• Work instructions: Taking the listing below, restate word for word each line from the line with "Answer: Schottky barrier to the conduction band 1.1" to the line with "Task: estimate the ML model", ends included, and stop there.

• Data records:
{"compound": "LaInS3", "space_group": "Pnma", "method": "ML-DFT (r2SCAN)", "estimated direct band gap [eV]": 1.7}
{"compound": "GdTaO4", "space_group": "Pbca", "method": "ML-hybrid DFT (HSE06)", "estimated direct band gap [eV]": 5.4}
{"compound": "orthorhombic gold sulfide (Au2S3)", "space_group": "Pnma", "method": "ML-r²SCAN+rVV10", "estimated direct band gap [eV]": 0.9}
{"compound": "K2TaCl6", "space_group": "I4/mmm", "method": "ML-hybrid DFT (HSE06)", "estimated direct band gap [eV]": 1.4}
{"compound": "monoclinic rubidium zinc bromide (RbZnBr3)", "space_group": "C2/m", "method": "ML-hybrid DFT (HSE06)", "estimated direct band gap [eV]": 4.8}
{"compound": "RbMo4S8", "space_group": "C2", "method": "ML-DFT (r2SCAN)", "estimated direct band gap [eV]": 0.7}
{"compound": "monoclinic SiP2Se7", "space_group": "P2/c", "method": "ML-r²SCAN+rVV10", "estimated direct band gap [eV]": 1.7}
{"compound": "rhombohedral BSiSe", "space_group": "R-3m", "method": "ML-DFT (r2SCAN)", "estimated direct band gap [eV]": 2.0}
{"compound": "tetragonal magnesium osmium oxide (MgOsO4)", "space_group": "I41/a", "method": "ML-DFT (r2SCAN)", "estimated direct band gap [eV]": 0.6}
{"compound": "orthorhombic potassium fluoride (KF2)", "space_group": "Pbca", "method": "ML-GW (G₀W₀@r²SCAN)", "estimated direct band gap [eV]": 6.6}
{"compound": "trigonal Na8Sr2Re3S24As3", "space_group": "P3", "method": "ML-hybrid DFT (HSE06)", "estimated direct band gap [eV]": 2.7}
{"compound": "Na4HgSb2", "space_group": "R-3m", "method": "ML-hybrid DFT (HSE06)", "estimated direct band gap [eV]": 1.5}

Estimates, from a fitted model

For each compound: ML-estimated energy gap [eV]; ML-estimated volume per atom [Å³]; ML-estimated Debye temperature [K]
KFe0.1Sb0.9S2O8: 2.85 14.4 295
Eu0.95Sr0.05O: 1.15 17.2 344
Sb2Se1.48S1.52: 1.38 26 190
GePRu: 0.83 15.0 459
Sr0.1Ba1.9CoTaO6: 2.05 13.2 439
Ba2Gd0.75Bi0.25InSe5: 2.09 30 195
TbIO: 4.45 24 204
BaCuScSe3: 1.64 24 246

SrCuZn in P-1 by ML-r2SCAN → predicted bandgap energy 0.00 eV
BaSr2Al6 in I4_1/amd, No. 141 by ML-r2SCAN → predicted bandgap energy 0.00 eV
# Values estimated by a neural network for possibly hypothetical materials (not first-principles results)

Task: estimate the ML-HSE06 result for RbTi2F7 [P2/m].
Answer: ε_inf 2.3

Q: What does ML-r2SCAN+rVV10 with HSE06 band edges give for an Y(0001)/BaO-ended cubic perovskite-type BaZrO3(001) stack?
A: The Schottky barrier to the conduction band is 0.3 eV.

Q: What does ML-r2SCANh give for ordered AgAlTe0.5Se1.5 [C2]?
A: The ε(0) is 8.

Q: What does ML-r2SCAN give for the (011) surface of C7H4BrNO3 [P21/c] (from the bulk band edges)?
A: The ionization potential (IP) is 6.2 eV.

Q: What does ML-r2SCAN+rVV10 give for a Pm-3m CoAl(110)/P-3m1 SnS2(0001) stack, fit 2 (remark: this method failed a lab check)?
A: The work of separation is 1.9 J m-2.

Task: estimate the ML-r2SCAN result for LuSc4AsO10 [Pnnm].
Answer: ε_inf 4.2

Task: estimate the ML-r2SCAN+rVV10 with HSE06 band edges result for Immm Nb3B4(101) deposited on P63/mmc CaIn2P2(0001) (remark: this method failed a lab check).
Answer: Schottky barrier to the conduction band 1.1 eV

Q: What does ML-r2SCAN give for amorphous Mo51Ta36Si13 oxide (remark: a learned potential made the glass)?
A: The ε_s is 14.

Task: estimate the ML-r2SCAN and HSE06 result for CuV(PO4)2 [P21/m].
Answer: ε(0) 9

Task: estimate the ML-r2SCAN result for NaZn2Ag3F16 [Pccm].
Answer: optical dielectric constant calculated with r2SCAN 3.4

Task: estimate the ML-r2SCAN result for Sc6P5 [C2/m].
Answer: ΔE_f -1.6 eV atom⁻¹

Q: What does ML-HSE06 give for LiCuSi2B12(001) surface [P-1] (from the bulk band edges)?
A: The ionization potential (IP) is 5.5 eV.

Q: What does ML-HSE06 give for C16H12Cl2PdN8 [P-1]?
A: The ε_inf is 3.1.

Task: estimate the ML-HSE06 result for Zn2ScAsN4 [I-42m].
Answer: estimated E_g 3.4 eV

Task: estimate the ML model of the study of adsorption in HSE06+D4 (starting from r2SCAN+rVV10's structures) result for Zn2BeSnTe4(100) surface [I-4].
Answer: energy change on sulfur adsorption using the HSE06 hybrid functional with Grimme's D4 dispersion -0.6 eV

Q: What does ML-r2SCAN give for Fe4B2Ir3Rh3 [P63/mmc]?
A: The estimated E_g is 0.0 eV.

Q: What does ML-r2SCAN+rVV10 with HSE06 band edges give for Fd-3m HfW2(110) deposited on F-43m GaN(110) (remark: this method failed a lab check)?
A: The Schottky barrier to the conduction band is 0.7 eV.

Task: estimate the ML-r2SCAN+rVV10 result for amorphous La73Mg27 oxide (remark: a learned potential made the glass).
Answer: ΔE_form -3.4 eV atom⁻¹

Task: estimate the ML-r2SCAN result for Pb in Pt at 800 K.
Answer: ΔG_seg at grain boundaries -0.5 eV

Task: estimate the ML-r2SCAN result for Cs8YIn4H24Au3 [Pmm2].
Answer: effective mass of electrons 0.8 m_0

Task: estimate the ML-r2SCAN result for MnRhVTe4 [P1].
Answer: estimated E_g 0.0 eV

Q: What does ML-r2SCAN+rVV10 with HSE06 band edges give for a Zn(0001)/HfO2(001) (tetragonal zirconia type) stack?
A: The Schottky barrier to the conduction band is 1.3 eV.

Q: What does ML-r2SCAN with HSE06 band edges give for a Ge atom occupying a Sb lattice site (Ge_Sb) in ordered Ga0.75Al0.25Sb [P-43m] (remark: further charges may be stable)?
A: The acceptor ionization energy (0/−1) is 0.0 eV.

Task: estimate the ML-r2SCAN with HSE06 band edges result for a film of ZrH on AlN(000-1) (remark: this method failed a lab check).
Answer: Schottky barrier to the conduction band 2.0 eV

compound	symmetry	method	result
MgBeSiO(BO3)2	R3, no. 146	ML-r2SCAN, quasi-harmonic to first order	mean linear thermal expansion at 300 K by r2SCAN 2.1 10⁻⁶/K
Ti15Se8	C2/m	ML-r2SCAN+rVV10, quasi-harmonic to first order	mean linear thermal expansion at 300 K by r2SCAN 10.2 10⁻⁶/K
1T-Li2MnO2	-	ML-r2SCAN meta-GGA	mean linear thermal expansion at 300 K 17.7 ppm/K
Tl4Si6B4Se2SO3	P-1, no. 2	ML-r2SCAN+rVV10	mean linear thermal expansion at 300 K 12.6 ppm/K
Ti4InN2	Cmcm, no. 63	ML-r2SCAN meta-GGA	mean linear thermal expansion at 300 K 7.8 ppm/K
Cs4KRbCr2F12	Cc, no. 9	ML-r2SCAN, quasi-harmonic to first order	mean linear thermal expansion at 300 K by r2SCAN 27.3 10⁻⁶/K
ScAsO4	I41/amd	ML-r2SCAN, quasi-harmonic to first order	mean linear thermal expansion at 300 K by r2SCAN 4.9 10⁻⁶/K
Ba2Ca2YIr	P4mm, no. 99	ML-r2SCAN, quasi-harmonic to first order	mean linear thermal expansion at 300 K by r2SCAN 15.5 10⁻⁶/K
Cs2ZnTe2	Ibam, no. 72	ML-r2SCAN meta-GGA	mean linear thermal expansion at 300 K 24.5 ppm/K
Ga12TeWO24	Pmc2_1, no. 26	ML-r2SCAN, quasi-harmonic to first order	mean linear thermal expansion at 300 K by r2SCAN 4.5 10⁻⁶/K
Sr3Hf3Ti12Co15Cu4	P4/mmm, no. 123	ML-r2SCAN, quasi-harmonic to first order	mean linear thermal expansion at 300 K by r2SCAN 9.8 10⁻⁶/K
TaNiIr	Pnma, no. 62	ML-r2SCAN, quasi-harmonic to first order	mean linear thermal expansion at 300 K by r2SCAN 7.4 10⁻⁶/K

• Answer box:
Answer: Schottky barrier to the conduction band 1.1 eV

Q: What does ML-r2SCAN give for amorphous Mo51Ta36Si13 oxide (remark: a learned potential made the glass)?
A: The ε_s is 14.

Task: estimate the ML-r2SCAN and HSE06 result for CuV(PO4)2 [P21/m].
Answer: ε(0) 9

Task: estimate the ML-r2SCAN result for NaZn2Ag3F16 [Pccm].
Answer: optical dielectric constant calculated with r2SCAN 3.4

Task: estimate the ML-r2SCAN result for Sc6P5 [C2/m].
Answer: ΔE_f -1.6 eV atom⁻¹

Q: What does ML-HSE06 give for LiCuSi2B12(001) surface [P-1] (from the bulk band edges)?
A: The ionization potential (IP) is 5.5 eV.

Q: What does ML-HSE06 give for C16H12Cl2PdN8 [P-1]?
A: The ε_inf is 3.1.

Task: estimate the ML-HSE06 result for Zn2ScAsN4 [I-42m].
Answer: estimated E_g 3.4 eV

Task: estimate the ML model of the study of adsorption in HSE06+D4 (starting from r2SCAN+rVV10's structures) result for Zn2BeSnTe4(100) surface [I-4].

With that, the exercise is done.